EXERCISE AIM:
All records are to be printed again exactly as they appear.
++++ EXERCISE DATA ++++
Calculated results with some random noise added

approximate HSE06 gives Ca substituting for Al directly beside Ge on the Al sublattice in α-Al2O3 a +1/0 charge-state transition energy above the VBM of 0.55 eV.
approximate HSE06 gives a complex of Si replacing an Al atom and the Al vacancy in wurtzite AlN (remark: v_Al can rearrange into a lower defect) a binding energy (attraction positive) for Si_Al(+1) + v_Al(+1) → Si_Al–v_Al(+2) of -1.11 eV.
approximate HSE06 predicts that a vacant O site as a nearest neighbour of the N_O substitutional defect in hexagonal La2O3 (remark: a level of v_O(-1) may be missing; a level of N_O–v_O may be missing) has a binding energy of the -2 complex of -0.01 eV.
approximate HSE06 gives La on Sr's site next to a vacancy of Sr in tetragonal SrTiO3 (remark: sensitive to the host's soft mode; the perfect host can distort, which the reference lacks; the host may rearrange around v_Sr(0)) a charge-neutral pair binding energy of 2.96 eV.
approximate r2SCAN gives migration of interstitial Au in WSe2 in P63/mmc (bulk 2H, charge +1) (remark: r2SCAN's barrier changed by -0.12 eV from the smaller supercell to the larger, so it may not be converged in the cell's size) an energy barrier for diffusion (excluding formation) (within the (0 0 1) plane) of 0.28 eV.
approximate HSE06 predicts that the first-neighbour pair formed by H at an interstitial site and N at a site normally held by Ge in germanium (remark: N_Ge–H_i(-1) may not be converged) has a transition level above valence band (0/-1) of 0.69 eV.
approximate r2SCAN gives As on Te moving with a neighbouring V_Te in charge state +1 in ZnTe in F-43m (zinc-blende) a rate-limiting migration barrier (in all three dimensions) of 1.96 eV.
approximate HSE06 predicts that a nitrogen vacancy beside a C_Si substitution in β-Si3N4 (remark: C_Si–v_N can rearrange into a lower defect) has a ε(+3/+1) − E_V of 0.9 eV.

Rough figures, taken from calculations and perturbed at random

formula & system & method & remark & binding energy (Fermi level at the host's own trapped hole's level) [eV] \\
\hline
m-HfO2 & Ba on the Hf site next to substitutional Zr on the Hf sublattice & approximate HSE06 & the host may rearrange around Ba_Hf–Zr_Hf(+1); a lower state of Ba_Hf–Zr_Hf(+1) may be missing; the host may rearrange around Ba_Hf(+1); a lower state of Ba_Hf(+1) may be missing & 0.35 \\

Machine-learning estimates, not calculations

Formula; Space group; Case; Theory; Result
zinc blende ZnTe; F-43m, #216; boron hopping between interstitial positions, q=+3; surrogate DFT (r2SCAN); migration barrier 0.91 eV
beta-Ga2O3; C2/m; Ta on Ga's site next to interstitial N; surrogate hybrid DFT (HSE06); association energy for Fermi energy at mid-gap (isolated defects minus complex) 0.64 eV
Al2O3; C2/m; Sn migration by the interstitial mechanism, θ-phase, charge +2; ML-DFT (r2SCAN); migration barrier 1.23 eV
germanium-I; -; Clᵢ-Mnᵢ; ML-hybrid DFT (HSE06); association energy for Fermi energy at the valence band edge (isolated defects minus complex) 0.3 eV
++++
OUTPUT:
Calculated results with some random noise added

approximate HSE06 gives Ca substituting for Al directly beside Ge on the Al sublattice in α-Al2O3 a +1/0 charge-state transition energy above the VBM of 0.55 eV.
approximate HSE06 gives a complex of Si replacing an Al atom and the Al vacancy in wurtzite AlN (remark: v_Al can rearrange into a lower defect) a binding energy (attraction positive) for Si_Al(+1) + v_Al(+1) → Si_Al–v_Al(+2) of -1.11 eV.
approximate HSE06 predicts that a vacant O site as a nearest neighbour of the N_O substitutional defect in hexagonal La2O3 (remark: a level of v_O(-1) may be missing; a level of N_O–v_O may be missing) has a binding energy of the -2 complex of -0.01 eV.
approximate HSE06 gives La on Sr's site next to a vacancy of Sr in tetragonal SrTiO3 (remark: sensitive to the host's soft mode; the perfect host can distort, which the reference lacks; the host may rearrange around v_Sr(0)) a charge-neutral pair binding energy of 2.96 eV.
approximate r2SCAN gives migration of interstitial Au in WSe2 in P63/mmc (bulk 2H, charge +1) (remark: r2SCAN's barrier changed by -0.12 eV from the smaller supercell to the larger, so it may not be converged in the cell's size) an energy barrier for diffusion (excluding formation) (within the (0 0 1) plane) of 0.28 eV.
approximate HSE06 predicts that the first-neighbour pair formed by H at an interstitial site and N at a site normally held by Ge in germanium (remark: N_Ge–H_i(-1) may not be converged) has a transition level above valence band (0/-1) of 0.69 eV.
approximate r2SCAN gives As on Te moving with a neighbouring V_Te in charge state +1 in ZnTe in F-43m (zinc-blende) a rate-limiting migration barrier (in all three dimensions) of 1.96 eV.
approximate HSE06 predicts that a nitrogen vacancy beside a C_Si substitution in β-Si3N4 (remark: C_Si–v_N can rearrange into a lower defect) has a ε(+3/+1) − E_V of 0.9 eV.

Rough figures, taken from calculations and perturbed at random

formula & system & method & remark & binding energy (Fermi level at the host's own trapped hole's level) [eV] \\
\hline
m-HfO2 & Ba on the Hf site next to substitutional Zr on the Hf sublattice & approximate HSE06 & the host may rearrange around Ba_Hf–Zr_Hf(+1); a lower state of Ba_Hf–Zr_Hf(+1) may be missing; the host may rearrange around Ba_Hf(+1); a lower state of Ba_Hf(+1) may be missing & 0.35 \\

Machine-learning estimates, not calculations

Formula; Space group; Case; Theory; Result
zinc blende ZnTe; F-43m, #216; boron hopping between interstitial positions, q=+3; surrogate DFT (r2SCAN); migration barrier 0.91 eV
beta-Ga2O3; C2/m; Ta on Ga's site next to interstitial N; surrogate hybrid DFT (HSE06); association energy for Fermi energy at mid-gap (isolated defects minus complex) 0.64 eV
Al2O3; C2/m; Sn migration by the interstitial mechanism, θ-phase, charge +2; ML-DFT (r2SCAN); migration barrier 1.23 eV
germanium-I; -; Clᵢ-Mnᵢ; ML-hybrid DFT (HSE06); association energy for Fermi energy at the valence band edge (isolated defects minus complex) 0.3 eV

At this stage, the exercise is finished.